■ Exercise brief ■
Give back only the lines in the records below from the one with "LiCuP2N4; I-4; (213)" to the one with "Ni2CuCa3N3(011); Cccm; -; GGA-PBEsol; -; 1.43", both inclusive, word for word.

■ Materials provided ■
• • • • •

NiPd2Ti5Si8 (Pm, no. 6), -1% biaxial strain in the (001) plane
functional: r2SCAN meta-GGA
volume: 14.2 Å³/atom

• • • • •

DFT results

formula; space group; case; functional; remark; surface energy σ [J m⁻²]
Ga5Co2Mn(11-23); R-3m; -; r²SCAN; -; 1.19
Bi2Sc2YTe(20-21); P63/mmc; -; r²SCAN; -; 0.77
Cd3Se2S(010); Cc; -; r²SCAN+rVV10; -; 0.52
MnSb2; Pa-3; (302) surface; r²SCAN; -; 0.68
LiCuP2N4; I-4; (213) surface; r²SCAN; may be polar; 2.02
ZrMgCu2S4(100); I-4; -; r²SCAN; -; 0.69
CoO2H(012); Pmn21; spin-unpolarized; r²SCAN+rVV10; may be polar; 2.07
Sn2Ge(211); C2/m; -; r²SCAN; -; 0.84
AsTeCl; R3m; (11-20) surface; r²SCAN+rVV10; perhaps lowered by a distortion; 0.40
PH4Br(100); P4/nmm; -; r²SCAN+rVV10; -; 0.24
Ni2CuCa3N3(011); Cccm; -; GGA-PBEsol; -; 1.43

• • • • •

■ Answer to the problem ■
LiCuP2N4; I-4; (213) surface; r²SCAN; may be polar; 2.02
ZrMgCu2S4(100); I-4; -; r²SCAN; -; 0.69
CoO2H(012); Pmn21; spin-unpolarized; r²SCAN+rVV10; may be polar; 2.07
Sn2Ge(211); C2/m; -; r²SCAN; -; 0.84
AsTeCl; R3m; (11-20) surface; r²SCAN+rVV10; perhaps lowered by a distortion; 0.40
PH4Br(100); P4/nmm; -; r²SCAN+rVV10; -; 0.24
Ni2CuCa3N3(011); Cccm; -; GGA-PBEsol; -; 1.43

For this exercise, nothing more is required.